● **How to complete this task**:
Starting at the line that contains "Sn 10.521 0.526 8.925" and ending at the line that contains "O 7.467 1.978 10.162", the lines below are to be given again exactly, with nothing added.

Stored data
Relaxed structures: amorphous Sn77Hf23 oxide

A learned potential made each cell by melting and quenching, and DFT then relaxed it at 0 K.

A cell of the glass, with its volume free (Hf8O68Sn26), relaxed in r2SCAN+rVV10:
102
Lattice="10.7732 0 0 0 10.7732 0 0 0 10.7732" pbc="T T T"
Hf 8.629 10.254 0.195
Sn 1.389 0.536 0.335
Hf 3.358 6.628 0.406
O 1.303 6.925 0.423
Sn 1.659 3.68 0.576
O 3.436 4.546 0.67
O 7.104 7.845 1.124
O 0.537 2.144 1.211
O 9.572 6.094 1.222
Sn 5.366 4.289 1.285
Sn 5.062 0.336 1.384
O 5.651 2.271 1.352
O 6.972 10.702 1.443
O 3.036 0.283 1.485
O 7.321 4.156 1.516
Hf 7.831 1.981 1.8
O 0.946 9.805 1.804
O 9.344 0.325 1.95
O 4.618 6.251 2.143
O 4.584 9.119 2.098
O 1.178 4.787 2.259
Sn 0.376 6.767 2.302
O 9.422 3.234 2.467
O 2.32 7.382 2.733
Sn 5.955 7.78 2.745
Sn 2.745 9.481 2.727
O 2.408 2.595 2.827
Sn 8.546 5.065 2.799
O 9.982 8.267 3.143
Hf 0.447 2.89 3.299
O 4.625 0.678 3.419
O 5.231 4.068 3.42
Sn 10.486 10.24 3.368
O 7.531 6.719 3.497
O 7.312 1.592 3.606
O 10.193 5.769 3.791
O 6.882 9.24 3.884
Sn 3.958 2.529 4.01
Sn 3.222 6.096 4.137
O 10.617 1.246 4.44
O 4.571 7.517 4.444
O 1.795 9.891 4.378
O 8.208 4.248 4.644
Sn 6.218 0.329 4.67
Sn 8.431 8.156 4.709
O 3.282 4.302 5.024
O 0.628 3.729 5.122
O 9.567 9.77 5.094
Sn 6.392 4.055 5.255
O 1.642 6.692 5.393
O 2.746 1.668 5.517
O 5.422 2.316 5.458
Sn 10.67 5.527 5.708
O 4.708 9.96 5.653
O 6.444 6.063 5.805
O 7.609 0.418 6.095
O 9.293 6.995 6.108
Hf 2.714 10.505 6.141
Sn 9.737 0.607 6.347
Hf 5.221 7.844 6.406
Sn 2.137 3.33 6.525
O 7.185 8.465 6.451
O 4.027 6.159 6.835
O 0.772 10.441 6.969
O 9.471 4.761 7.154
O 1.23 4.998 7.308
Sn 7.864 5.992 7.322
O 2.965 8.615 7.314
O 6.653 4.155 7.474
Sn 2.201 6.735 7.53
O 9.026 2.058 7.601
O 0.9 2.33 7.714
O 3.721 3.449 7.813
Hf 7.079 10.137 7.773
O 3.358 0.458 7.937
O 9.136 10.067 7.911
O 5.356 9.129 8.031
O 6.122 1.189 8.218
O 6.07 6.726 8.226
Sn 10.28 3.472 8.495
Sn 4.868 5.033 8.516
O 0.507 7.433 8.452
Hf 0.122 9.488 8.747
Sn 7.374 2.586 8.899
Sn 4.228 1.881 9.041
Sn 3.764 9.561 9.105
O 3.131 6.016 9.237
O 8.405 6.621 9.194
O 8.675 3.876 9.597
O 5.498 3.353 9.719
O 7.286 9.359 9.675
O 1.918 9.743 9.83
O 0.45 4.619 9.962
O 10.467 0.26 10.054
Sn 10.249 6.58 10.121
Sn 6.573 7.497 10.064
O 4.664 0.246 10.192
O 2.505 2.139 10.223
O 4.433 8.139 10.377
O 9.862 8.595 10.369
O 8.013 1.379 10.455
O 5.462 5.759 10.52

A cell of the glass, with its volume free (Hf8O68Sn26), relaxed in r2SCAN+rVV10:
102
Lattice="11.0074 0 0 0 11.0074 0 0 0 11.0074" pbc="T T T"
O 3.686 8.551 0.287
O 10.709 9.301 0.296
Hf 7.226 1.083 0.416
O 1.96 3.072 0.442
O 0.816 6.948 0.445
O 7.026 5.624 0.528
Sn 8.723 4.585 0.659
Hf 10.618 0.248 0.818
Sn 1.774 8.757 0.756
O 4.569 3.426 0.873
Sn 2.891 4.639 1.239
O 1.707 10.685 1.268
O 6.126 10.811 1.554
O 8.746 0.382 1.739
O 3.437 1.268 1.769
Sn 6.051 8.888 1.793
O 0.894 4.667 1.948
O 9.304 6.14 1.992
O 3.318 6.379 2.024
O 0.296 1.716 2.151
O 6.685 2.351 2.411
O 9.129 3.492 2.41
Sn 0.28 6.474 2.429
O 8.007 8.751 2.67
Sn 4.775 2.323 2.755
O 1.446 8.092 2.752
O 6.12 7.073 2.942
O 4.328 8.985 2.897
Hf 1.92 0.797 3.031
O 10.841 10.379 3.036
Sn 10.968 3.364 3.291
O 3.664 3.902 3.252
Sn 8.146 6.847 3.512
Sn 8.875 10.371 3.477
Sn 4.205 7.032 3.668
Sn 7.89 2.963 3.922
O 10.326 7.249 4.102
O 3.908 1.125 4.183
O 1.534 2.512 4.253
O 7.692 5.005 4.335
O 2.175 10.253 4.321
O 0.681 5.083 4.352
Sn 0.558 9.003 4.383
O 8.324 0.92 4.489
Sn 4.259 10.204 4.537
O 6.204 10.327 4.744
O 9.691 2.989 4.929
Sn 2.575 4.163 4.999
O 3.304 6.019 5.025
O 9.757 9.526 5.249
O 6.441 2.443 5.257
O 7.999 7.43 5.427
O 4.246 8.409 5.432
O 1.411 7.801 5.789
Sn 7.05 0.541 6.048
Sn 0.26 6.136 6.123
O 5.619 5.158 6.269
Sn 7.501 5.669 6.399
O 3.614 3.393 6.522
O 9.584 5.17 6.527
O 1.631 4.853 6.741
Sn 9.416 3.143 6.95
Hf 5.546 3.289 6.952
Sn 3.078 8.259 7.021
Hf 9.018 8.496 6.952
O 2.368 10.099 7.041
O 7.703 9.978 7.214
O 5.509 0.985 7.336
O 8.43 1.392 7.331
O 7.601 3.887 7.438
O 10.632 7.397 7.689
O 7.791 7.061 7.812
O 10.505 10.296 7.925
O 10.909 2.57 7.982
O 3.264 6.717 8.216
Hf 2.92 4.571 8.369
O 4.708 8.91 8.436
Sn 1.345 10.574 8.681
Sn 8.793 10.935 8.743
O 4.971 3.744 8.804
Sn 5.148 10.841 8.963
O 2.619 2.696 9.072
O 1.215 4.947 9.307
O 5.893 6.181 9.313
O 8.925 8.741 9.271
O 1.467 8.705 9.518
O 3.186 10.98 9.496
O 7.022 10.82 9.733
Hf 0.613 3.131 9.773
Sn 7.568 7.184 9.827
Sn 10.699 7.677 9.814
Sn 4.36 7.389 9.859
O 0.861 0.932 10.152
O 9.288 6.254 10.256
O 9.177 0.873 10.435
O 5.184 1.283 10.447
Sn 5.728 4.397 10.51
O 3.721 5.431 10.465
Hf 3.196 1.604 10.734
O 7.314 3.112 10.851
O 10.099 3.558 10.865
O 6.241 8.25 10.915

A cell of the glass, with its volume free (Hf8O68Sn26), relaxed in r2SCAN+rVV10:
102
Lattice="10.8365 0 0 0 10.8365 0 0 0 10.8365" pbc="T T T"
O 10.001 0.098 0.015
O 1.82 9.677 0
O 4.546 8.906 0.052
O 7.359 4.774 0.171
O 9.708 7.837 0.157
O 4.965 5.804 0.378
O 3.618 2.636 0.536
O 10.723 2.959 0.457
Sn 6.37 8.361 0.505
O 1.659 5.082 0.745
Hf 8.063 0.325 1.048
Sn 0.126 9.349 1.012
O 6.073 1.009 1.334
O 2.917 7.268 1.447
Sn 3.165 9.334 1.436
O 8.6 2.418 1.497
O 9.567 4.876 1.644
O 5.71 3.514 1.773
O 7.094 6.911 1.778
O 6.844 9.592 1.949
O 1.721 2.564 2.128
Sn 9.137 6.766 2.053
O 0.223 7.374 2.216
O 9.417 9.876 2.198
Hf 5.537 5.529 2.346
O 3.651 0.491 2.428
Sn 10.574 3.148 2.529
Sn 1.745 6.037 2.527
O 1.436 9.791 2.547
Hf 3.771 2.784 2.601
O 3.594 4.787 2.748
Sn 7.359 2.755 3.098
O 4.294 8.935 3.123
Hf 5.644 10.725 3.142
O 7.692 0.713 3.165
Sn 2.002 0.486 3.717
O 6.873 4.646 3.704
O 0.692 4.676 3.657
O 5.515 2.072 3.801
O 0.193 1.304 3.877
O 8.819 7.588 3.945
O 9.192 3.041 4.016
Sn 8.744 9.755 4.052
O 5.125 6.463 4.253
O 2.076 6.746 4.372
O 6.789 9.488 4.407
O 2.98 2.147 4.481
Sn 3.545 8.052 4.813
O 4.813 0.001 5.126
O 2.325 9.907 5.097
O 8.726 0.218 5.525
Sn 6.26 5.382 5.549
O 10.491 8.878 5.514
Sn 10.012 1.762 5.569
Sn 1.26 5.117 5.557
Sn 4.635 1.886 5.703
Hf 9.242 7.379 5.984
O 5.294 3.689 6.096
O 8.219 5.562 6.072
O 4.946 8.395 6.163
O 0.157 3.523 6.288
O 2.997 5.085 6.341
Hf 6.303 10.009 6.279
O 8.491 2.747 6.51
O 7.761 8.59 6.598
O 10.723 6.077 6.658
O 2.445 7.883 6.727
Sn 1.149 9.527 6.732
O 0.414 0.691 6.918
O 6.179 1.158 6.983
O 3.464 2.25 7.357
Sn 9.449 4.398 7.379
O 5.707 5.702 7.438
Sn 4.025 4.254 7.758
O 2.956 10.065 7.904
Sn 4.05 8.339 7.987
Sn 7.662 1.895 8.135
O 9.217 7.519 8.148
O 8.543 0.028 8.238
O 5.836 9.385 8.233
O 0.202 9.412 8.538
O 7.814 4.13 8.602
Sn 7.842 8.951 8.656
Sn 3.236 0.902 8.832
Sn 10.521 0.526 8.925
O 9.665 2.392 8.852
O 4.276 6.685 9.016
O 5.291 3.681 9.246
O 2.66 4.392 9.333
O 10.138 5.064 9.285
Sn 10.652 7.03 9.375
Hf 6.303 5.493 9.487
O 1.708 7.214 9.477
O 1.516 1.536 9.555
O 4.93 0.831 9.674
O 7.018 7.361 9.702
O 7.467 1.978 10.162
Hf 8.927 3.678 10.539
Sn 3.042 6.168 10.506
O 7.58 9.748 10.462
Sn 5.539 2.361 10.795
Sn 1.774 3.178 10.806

● **Your solution**:
Sn 10.521 0.526 8.925
O 9.665 2.392 8.852
O 4.276 6.685 9.016
O 5.291 3.681 9.246
O 2.66 4.392 9.333
O 10.138 5.064 9.285
Sn 10.652 7.03 9.375
Hf 6.303 5.493 9.487
O 1.708 7.214 9.477
O 1.516 1.536 9.555
O 4.93 0.831 9.674
O 7.018 7.361 9.702
O 7.467 1.978 10.162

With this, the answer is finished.